**Requirement:** Instruction for the entries that follow: retype exactly the lines from the line with "barrier = 0.95 eV" to the line with "barrier = 2.54 eV", both included, and omit all others.

Stored data:
•••

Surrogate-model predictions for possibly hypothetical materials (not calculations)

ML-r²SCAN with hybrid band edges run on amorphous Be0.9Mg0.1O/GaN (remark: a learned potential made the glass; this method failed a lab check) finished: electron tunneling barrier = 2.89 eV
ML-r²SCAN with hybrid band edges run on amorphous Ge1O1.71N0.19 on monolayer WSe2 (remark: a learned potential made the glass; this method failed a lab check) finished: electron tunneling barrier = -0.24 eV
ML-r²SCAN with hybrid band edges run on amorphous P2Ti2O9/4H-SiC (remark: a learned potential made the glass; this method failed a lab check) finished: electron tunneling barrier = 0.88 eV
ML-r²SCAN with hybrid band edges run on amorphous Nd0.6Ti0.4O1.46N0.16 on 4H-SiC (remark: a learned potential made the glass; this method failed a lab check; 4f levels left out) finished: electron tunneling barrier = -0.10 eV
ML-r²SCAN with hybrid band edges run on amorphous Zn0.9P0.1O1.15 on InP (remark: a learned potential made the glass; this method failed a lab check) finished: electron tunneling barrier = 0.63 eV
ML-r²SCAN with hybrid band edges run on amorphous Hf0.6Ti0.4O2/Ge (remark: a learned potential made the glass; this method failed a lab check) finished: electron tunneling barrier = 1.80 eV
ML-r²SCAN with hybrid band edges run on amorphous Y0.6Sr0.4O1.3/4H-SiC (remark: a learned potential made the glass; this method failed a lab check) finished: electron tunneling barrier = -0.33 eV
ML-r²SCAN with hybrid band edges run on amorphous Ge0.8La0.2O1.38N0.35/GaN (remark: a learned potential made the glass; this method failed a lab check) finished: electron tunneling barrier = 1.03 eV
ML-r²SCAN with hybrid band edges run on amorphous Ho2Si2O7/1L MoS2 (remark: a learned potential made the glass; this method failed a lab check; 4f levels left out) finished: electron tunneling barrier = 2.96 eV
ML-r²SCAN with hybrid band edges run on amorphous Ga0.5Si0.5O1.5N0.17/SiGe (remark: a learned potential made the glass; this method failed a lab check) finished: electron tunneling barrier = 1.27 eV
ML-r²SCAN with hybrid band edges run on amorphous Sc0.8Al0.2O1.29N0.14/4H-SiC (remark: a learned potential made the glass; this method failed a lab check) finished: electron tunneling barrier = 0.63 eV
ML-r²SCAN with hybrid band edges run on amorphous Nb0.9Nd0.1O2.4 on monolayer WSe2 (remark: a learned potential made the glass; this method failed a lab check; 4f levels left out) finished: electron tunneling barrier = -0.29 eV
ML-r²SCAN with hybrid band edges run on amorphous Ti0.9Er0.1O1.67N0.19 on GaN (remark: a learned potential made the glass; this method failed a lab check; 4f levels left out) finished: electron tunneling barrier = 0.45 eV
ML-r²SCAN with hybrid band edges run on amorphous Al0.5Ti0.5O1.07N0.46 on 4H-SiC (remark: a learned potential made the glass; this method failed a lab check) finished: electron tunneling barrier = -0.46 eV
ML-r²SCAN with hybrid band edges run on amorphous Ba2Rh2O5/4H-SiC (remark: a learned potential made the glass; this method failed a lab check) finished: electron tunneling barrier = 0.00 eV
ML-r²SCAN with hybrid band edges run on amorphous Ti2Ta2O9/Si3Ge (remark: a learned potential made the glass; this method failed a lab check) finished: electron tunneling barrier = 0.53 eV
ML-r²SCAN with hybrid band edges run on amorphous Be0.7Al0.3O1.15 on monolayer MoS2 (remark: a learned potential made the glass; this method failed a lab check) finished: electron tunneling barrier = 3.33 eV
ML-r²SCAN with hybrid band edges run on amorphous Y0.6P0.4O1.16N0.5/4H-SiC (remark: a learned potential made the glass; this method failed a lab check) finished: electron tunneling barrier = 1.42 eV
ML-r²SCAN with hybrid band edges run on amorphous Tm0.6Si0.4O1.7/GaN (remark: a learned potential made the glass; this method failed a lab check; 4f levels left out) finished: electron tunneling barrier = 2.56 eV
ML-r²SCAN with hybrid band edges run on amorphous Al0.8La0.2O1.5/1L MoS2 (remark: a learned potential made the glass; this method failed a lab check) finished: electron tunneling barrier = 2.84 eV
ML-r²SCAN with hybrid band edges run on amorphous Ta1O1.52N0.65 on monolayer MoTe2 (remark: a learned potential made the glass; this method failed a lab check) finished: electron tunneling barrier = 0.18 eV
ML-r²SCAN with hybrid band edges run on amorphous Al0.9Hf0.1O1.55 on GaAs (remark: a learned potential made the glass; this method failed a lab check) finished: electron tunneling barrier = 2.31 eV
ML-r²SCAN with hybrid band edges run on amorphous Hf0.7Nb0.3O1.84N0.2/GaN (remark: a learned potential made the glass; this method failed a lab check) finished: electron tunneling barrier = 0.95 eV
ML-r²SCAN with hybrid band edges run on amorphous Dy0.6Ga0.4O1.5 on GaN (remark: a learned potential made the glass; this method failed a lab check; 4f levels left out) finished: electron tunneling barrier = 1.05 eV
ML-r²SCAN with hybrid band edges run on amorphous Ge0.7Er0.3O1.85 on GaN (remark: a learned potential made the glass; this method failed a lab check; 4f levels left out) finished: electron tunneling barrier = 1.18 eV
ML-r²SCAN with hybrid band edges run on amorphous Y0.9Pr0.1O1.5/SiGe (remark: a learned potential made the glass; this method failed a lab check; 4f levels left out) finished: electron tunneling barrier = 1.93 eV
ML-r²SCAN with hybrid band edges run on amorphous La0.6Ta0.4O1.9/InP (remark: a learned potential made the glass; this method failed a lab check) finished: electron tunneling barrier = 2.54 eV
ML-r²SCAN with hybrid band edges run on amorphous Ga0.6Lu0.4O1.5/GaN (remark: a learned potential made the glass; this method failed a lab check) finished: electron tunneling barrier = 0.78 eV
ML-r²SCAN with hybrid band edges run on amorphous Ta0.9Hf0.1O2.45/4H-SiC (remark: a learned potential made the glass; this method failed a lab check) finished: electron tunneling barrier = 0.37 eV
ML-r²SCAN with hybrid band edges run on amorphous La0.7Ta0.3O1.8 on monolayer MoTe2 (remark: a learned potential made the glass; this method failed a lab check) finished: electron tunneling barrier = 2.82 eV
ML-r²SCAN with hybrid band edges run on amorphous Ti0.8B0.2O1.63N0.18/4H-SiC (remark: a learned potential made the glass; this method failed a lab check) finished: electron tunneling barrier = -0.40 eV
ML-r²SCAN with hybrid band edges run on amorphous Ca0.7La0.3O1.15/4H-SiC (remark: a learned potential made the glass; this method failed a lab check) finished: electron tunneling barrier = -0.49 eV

•••

**Expected answer:**
ML-r²SCAN with hybrid band edges run on amorphous Hf0.7Nb0.3O1.84N0.2/GaN (remark: a learned potential made the glass; this method failed a lab check) finished: electron tunneling barrier = 0.95 eV
ML-r²SCAN with hybrid band edges run on amorphous Dy0.6Ga0.4O1.5 on GaN (remark: a learned potential made the glass; this method failed a lab check; 4f levels left out) finished: electron tunneling barrier = 1.05 eV
ML-r²SCAN with hybrid band edges run on amorphous Ge0.7Er0.3O1.85 on GaN (remark: a learned potential made the glass; this method failed a lab check; 4f levels left out) finished: electron tunneling barrier = 1.18 eV
ML-r²SCAN with hybrid band edges run on amorphous Y0.9Pr0.1O1.5/SiGe (remark: a learned potential made the glass; this method failed a lab check; 4f levels left out) finished: electron tunneling barrier = 1.93 eV
ML-r²SCAN with hybrid band edges run on amorphous La0.6Ta0.4O1.9/InP (remark: a learned potential made the glass; this method failed a lab check) finished: electron tunneling barrier = 2.54 eV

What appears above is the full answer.